▸ Work order:
Where in the records does the word "Immm" appear? Copy each line that holds it.

--

Within r2SCAN, Sr5MgAg2 (space group I4/mcm) is found to have an imaginary part of the dielectric constant due to interband transitions at 0.5 eV of 74, an imaginary part of the dielectric constant due to interband transitions at 0.75 eV of 51, an imaginary part of the dielectric constant due to interband transitions at 1 eV of 29, an imaginary part of the dielectric constant due to interband transitions at 1.25 eV of 18, an imaginary part of the dielectric constant due to interband transitions at 1.5 eV of 14 and an imaginary part of the dielectric constant due to interband transitions at 2 eV of 6.1.
Ga5P3Te3 (space group Pmm2, orthorhombic) was studied in r2SCAN+rVV10, where its imaginary part of the dielectric constant due to interband transitions at 0.5 eV equals 0.37, its imaginary part of the dielectric constant due to interband transitions at 0.75 eV equals 0.36, its imaginary part of the dielectric constant due to interband transitions at 1 eV equals 0.65, its imaginary part of the dielectric constant due to interband transitions at 1.25 eV equals 0.62, its imaginary part of the dielectric constant due to interband transitions at 1.5 eV equals 0.63 and its imaginary part of the dielectric constant due to interband transitions at 2 eV equals 2.5.
Ca2Pt7CuP3 (space group I-4m2, tetragonal) was studied in r2SCAN, where its imaginary part of the dielectric constant due to interband transitions at 0.5 eV equals 52, its imaginary part of the dielectric constant due to interband transitions at 0.75 eV equals 49, its imaginary part of the dielectric constant due to interband transitions at 1 eV equals 49, its imaginary part of the dielectric constant due to interband transitions at 1.25 eV equals 39, its imaginary part of the dielectric constant due to interband transitions at 1.5 eV equals 27 and its imaginary part of the dielectric constant due to interband transitions at 2 eV equals 20.
Within r2SCAN, RhIr3Ge4 (space group Pm, monoclinic) is found to have an imaginary part of the dielectric constant due to interband transitions at 3 eV of 13 and an imaginary part of the dielectric constant due to interband transitions at 5 eV of 12.
CuAu2Sn4 (space group C2/m, monoclinic) was studied in r2SCAN, where its imaginary part of the dielectric constant due to interband transitions at 3 eV equals 9.5 and its imaginary part of the dielectric constant due to interband transitions at 5 eV equals 4.1.
LaCu6Au6 (space group Immm) was studied in r2SCAN, where its imaginary part of the dielectric constant due to interband transitions at 0.5 eV equals 112, its imaginary part of the dielectric constant due to interband transitions at 0.75 eV equals 80, its imaginary part of the dielectric constant due to interband transitions at 1 eV equals 53, its imaginary part of the dielectric constant due to interband transitions at 1.25 eV equals 29, its imaginary part of the dielectric constant due to interband transitions at 1.5 eV equals 21 and its imaginary part of the dielectric constant due to interband transitions at 2 eV equals 13.
Within r2SCAN, Ta4N5 (space group I4/m) is found to have an imaginary part of the dielectric constant due to interband transitions at 0.5 eV of 1.0, an imaginary part of the dielectric constant due to interband transitions at 0.75 eV of 2.1, an imaginary part of the dielectric constant due to interband transitions at 1 eV of 8.0, an imaginary part of the dielectric constant due to interband transitions at 1.25 eV of 15, an imaginary part of the dielectric constant due to interband transitions at 1.5 eV of 26 and an imaginary part of the dielectric constant due to interband transitions at 2 eV of 26.
Ba3In4Al2 (space group C2/m, monoclinic) was studied in r2SCAN, where its imaginary part of the dielectric constant due to interband transitions at 3 eV equals 11 and its imaginary part of the dielectric constant due to interband transitions at 5 eV equals 6.0.
Zr3C (space group Immm) was studied in r2SCAN, where its imaginary part of the dielectric constant due to interband transitions at 3 eV equals 11 and its imaginary part of the dielectric constant due to interband transitions at 5 eV equals 8.7.
Hg4Te2SeS (space group I-42m) was studied in r2SCAN+rVV10, where its imaginary part of the dielectric constant due to interband transitions at 3 eV equals 7.6 and its imaginary part of the dielectric constant due to interband transitions at 5 eV equals 9.6.
Within r2SCAN+rVV10, In5Bi3 (space group I4/mcm) is found to have an imaginary part of the dielectric constant due to interband transitions at 0.5 eV of 187, an imaginary part of the dielectric constant due to interband transitions at 0.75 eV of 146, an imaginary part of the dielectric constant due to interband transitions at 1 eV of 101, an imaginary part of the dielectric constant due to interband transitions at 1.25 eV of 71, an imaginary part of the dielectric constant due to interband transitions at 1.5 eV of 54 and an imaginary part of the dielectric constant due to interband transitions at 2 eV of 26.
Within r2SCAN, Sc4NiPt5 (space group C2/m) is found to have an imaginary part of the dielectric constant due to interband transitions at 3 eV of 14 and an imaginary part of the dielectric constant due to interband transitions at 5 eV of 9.0.
Within r2SCAN, Cu5Sn (space group Cmmm, orthorhombic) is found to have an imaginary part of the dielectric constant due to interband transitions at 0.5 eV of 72, an imaginary part of the dielectric constant due to interband transitions at 0.75 eV of 25, an imaginary part of the dielectric constant due to interband transitions at 1 eV of 18, an imaginary part of the dielectric constant due to interband transitions at 1.25 eV of 7.9, an imaginary part of the dielectric constant due to interband transitions at 1.5 eV of 5.5 and an imaginary part of the dielectric constant due to interband transitions at 2 eV of 6.8.
YNiGaAl3 (space group Cmcm) was studied in r2SCAN, where its imaginary part of the dielectric constant due to interband transitions at 3 eV equals 19 and its imaginary part of the dielectric constant due to interband transitions at 5 eV equals 8.2.
Y3ZnC (space group Pnma, orthorhombic) was studied in r2SCAN, where its imaginary part of the dielectric constant due to interband transitions at 3 eV equals 11 and its imaginary part of the dielectric constant due to interband transitions at 5 eV equals 5.1.
Within r2SCAN, ordered Zr2In0.5Ga0.5 (space group P4/mcc, tetragonal) is found to have an imaginary part of the dielectric constant due to interband transitions at 3 eV of 10 and an imaginary part of the dielectric constant due to interband transitions at 5 eV of 9.2.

--

▸ Exercise result:
LaCu6Au6 (space group Immm) was studied in r2SCAN, where its imaginary part of the dielectric constant due to interband transitions at 0.5 eV equals 112, its imaginary part of the dielectric constant due to interband transitions at 0.75 eV equals 80, its imaginary part of the dielectric constant due to interband transitions at 1 eV equals 53, its imaginary part of the dielectric constant due to interband transitions at 1.25 eV equals 29, its imaginary part of the dielectric constant due to interband transitions at 1.5 eV equals 21 and its imaginary part of the dielectric constant due to interband transitions at 2 eV equals 13.
Zr3C (space group Immm) was studied in r2SCAN, where its imaginary part of the dielectric constant due to interband transitions at 3 eV equals 11 and its imaginary part of the dielectric constant due to interband transitions at 5 eV equals 8.7.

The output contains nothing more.